### What to work on
Your task is to copy the lines of the data below from the line holding "Computed values" through the line holding "gap 0.329 eV", inclusive, exactly and with nothing added.

Start of Provided entries

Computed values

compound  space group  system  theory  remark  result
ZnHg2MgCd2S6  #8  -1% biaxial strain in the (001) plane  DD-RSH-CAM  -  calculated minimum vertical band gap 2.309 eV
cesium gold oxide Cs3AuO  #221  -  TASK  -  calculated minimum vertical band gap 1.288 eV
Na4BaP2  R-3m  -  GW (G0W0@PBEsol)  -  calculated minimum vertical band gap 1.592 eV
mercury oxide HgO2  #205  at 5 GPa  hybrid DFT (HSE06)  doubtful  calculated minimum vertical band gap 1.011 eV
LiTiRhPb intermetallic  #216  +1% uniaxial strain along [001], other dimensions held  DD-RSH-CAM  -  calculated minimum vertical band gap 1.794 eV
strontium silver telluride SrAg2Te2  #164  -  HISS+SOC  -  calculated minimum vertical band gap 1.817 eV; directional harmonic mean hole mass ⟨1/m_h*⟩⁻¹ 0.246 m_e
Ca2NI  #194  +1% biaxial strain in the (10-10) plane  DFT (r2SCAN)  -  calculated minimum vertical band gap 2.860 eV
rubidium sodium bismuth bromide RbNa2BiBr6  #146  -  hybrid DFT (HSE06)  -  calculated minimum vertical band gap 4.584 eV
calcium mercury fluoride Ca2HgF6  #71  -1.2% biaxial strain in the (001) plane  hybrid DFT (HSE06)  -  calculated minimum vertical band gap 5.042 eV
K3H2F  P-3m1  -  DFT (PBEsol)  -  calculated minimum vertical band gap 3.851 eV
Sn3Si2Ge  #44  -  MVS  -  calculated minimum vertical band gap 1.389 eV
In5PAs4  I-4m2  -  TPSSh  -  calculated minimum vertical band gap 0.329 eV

End of Provided entries
Start of Provided entries

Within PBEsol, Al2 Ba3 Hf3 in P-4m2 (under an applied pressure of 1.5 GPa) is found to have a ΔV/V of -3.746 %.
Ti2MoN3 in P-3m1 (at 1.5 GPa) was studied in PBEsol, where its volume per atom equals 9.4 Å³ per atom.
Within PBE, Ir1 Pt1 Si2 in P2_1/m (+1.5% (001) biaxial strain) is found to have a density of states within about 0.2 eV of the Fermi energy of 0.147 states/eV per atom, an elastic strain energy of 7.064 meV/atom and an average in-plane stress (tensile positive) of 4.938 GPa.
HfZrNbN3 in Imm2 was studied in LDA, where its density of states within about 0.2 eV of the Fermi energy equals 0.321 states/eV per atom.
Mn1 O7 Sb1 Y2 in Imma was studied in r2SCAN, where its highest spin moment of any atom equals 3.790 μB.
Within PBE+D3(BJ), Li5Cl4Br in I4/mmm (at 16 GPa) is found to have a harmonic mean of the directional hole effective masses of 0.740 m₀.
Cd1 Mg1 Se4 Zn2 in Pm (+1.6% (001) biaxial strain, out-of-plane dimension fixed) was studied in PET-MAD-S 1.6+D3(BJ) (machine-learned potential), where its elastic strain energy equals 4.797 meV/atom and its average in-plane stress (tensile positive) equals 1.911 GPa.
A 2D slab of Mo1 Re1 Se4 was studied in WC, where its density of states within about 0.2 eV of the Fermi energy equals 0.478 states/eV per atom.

End of Provided entries

### Task answer
Computed values

compound  space group  system  theory  remark  result
ZnHg2MgCd2S6  #8  -1% biaxial strain in the (001) plane  DD-RSH-CAM  -  calculated minimum vertical band gap 2.309 eV
cesium gold oxide Cs3AuO  #221  -  TASK  -  calculated minimum vertical band gap 1.288 eV
Na4BaP2  R-3m  -  GW (G0W0@PBEsol)  -  calculated minimum vertical band gap 1.592 eV
mercury oxide HgO2  #205  at 5 GPa  hybrid DFT (HSE06)  doubtful  calculated minimum vertical band gap 1.011 eV
LiTiRhPb intermetallic  #216  +1% uniaxial strain along [001], other dimensions held  DD-RSH-CAM  -  calculated minimum vertical band gap 1.794 eV
strontium silver telluride SrAg2Te2  #164  -  HISS+SOC  -  calculated minimum vertical band gap 1.817 eV; directional harmonic mean hole mass ⟨1/m_h*⟩⁻¹ 0.246 m_e
Ca2NI  #194  +1% biaxial strain in the (10-10) plane  DFT (r2SCAN)  -  calculated minimum vertical band gap 2.860 eV
rubidium sodium bismuth bromide RbNa2BiBr6  #146  -  hybrid DFT (HSE06)  -  calculated minimum vertical band gap 4.584 eV
calcium mercury fluoride Ca2HgF6  #71  -1.2% biaxial strain in the (001) plane  hybrid DFT (HSE06)  -  calculated minimum vertical band gap 5.042 eV
K3H2F  P-3m1  -  DFT (PBEsol)  -  calculated minimum vertical band gap 3.851 eV
Sn3Si2Ge  #44  -  MVS  -  calculated minimum vertical band gap 1.389 eV
In5PAs4  I-4m2  -  TPSSh  -  calculated minimum vertical band gap 0.329 eV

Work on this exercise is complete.